## The problem
After locating the line with "At the PBE0-D3(BJ)" in the data that follows, return it and every later line exactly, up to and including the line with "According to r2SCAN, an".

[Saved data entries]

Computed values

At the PBE0-D3(BJ) on r2SCAN+rVV10 geometries level, one HCl molecule in amorphous porous organosilicate (SiCOH) with a 2:3 molar ratio of methyl groups to silicon (Si27C18O45H54 structural model) (at one cell's lowest site, centred 2.91 Å from the nearest atom of the undisturbed glass, closest contact H to O 1.86 Å) (remark: not checked against measurements; the glass is a bond-switching model) shows a dissolution energy (referenced to the free gas, negative if favorable) of -0.46 eV.

At the LDA level, wurtzite-structure GaN containing 4.17 at.% zinc and 4.17 at.% tin relative to total cations (stress-free, one quasi-random Ga44Zn2Sn2N48 cell, single domain) (remark: not checked against measurements) shows an e33 piezoelectric coefficient of 0.85 C/m2, an e31 piezoelectric coefficient of -0.48 C/m2, an e15 piezoelectric coefficient of -0.33 C/m2 and a piezoelectric stress constant e31,f of a clamped thin film of -0.70 C/m2.

According to r2SCAN, a Ga atom (neighbours O at 1.82, 1.85 and 1.93 Å; H at 1.55 Å; nearest metal In at 3.00 Å; 1.55 Å from the defect) at an O vacancy holding two H (charge 0; as two H on metals; the missing O was bonded to 2 Ga and 1 Zn; nearest metals Ga at 1.9 Å, Zn at 2.1 Å, Ga at 2.2 Å, In at 3.4 Å and Ga at 3.7 Å) in a-InGaZnO4 (low density, 5.24 g/cc) (remark: such values missed their lab check; a learned potential made the glass) has a nuclear quadrupole coupling constant C_Q of ⁷¹Ga of 26.5 MHz and an EFG asymmetry parameter η of 0.76.

According to r2SCAN, an In atom (bonded to 6 O; 3.91 Å from the defect) (the lower in shift of 2 such) at an O vacancy holding two H (charge 0; as two H on metals; the missing O was bonded to 4 In and 1 Zn; nearest metals Zn at 1.7 Å, In at 2.4 Å, In at 2.6 Å, In at 2.7 Å and In at 2.7 Å) in amorphous indium zinc oxide with an atomic In:Zn ratio of 5:1 (remark: not checked against measurements; a learned potential made the glass; with the core hole its sign may differ) has an initial-state chemical shift of the In 1s binding energy from its mean in the defect-free film of -0.32 eV and an initial-state indium 1s core-electron binding energy minus that of the same atom without the defect of -0.16 eV.

At the r2SCAN+rVV10 level, a C atom (bonded to H and 2 C, and to Mo of the surface; C-C 1.44 to 1.46 Å, C-surface Mo 2.46 Å) of intact adsorbed PhSH on bare Mo(110) surface (coverage 0.89 per nm²) (remark: at best metastable, as a reacted form is lower) shows an interatomic distance between bonded C and H atoms of 1.10 Å and a vertical distance above the highest heavy atom of the adsorbate-free surface of 2.1 Å.

According to r2SCAN with half a core hole, an O atom (neighbours Ga at 1.91 Å (which has 4 O), In at 2.16 Å (5 O), In at 2.18 Å (6 O), In at 2.33 Å (6 O); 2.5 Å from the defect) at an O vacancy (charge 0; the missing O was bonded to 3 In and 1 Ga; nearest metals In at 2.1 Å, In at 2.1 Å, Ga at 2.2 Å, In at 2.4 Å and In at 2.6 Å) in amorphous phase of In-Ga-Zn-O with 3:1:1 cation stoichiometry (1 eV broadening, energy scale calibrated to ZnO's measured peak) (remark: not checked against measurements; a learned potential made the glass; it may ionize in a larger cell) has an O K-edge XAS peak cross-section (1st of 4 peaks) of 1.15 Mb, an absolute height of the 2nd of 4 peaks in the oxygen K-edge absorption spectrum of 0.92 Mb, a photoabsorption cross-section σ at the 3rd of 4 O K-edge peaks of 0.86 Mb and a σ_abs at the 4th of 4 O K-edge maxima of 0.45 Mb.

At the rev-vdW-DF2//r2SCAN+rVV10 level, a neutral Al atom on Si's site in Cl-terminated Si(001)-(2×1) (2.36 nm² cell) (remark: r2SCAN+rVV10 missed its lab check) shows a segregation energy from the ninth to the top atomic layer, negative if favourable of -0.72 eV, a ΔE_seg (L9 → L2), <0 favourable of 0.00 eV, a segregation energy from layer 9 to layer 3 (between dimer rows), negative if favorable of -0.21 eV, a segregation energy from the ninth to the third atomic layer (under a dimer row), negative if favourable of 0.11 eV, a segregation energy from the ninth to the fourth atomic layer (between the dimer rows), negative if favourable of -0.14 eV and an energy of the atom in the fourth layer under a dimer row relative to the ninth layer of 0.09 eV.

According to HSE06 on r2SCAN+rVV10 geometries, the perovskite compound SrTiO3 ((001) film at 0% biaxial strain, space group Cc) (remark: not checked against measurements; its symmetry isn't settled) has a calculated band-gap energy of 3.51 eV.

According to HSE06-D3(BJ) on r2SCAN+rVV10 geometries, a bilayer of GaSe-type Ga2SSe (Se-Ga-Ga-S from the bottom) on H-MoTe2 in AbA AbbA stacking (sites lettered from the bottom, anions in capitals, strained to a common lattice) (remark: not checked against measurements) has a dipole potential step (upper vacuum relative to lower vacuum) of -200.1 mV.

According to B2GP-PLYP-D3(BJ)//ωB97X-D3(BJ), the gas-phase dissociative electron attachment e⁻ + AcOEt → CH3CH2OCO + CH3⁻ (parent molecule: ethyl acetate) (remark: not checked against measurements) has a thermodynamic energy threshold E_thr at 0 K of 3.94 eV.

According to r2SCAN+rVV10, one Mo atom on free-standing monolayer 1H-MoSe2 with a vacancy of one Mo and three of its Se neighbours (cut from the upper face) (remark: this method missed its lab check) has a binding energy at the most stable site, relative to the free atom (positive = bound) of 6.43 eV, an E_f at the lowest-energy site (μ_Mo = bulk Mo) of -0.44 eV and an energy at the most stable site relative to an adatom on the pristine sheet of -5.47 eV.

According to PBEsol, the 4-formula-unit perovskite SrTiO3 cell containing 1 Mg and 2 Nb in place of Ti atoms (lowest arrangement found, stress-free, space group P1, pseudocubic axes a ≤ b ≤ c) (remark: not checked against measurements; functionals disagree on how polar it is; omits the quantum motion that keeps real SrTiO3 non-polar; includes local shifts around the defects) has an average polar displacement of Ti along a of 0.025 Å, a mean polar off-centring of titanium along the b axis of 0.077 Å and a mean polar off-centring of titanium along the c axis of 0.089 Å.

## Exercise solution
At the PBE0-D3(BJ) on r2SCAN+rVV10 geometries level, one HCl molecule in amorphous porous organosilicate (SiCOH) with a 2:3 molar ratio of methyl groups to silicon (Si27C18O45H54 structural model) (at one cell's lowest site, centred 2.91 Å from the nearest atom of the undisturbed glass, closest contact H to O 1.86 Å) (remark: not checked against measurements; the glass is a bond-switching model) shows a dissolution energy (referenced to the free gas, negative if favorable) of -0.46 eV.

At the LDA level, wurtzite-structure GaN containing 4.17 at.% zinc and 4.17 at.% tin relative to total cations (stress-free, one quasi-random Ga44Zn2Sn2N48 cell, single domain) (remark: not checked against measurements) shows an e33 piezoelectric coefficient of 0.85 C/m2, an e31 piezoelectric coefficient of -0.48 C/m2, an e15 piezoelectric coefficient of -0.33 C/m2 and a piezoelectric stress constant e31,f of a clamped thin film of -0.70 C/m2.

According to r2SCAN, a Ga atom (neighbours O at 1.82, 1.85 and 1.93 Å; H at 1.55 Å; nearest metal In at 3.00 Å; 1.55 Å from the defect) at an O vacancy holding two H (charge 0; as two H on metals; the missing O was bonded to 2 Ga and 1 Zn; nearest metals Ga at 1.9 Å, Zn at 2.1 Å, Ga at 2.2 Å, In at 3.4 Å and Ga at 3.7 Å) in a-InGaZnO4 (low density, 5.24 g/cc) (remark: such values missed their lab check; a learned potential made the glass) has a nuclear quadrupole coupling constant C_Q of ⁷¹Ga of 26.5 MHz and an EFG asymmetry parameter η of 0.76.

According to r2SCAN, an In atom (bonded to 6 O; 3.91 Å from the defect) (the lower in shift of 2 such) at an O vacancy holding two H (charge 0; as two H on metals; the missing O was bonded to 4 In and 1 Zn; nearest metals Zn at 1.7 Å, In at 2.4 Å, In at 2.6 Å, In at 2.7 Å and In at 2.7 Å) in amorphous indium zinc oxide with an atomic In:Zn ratio of 5:1 (remark: not checked against measurements; a learned potential made the glass; with the core hole its sign may differ) has an initial-state chemical shift of the In 1s binding energy from its mean in the defect-free film of -0.32 eV and an initial-state indium 1s core-electron binding energy minus that of the same atom without the defect of -0.16 eV.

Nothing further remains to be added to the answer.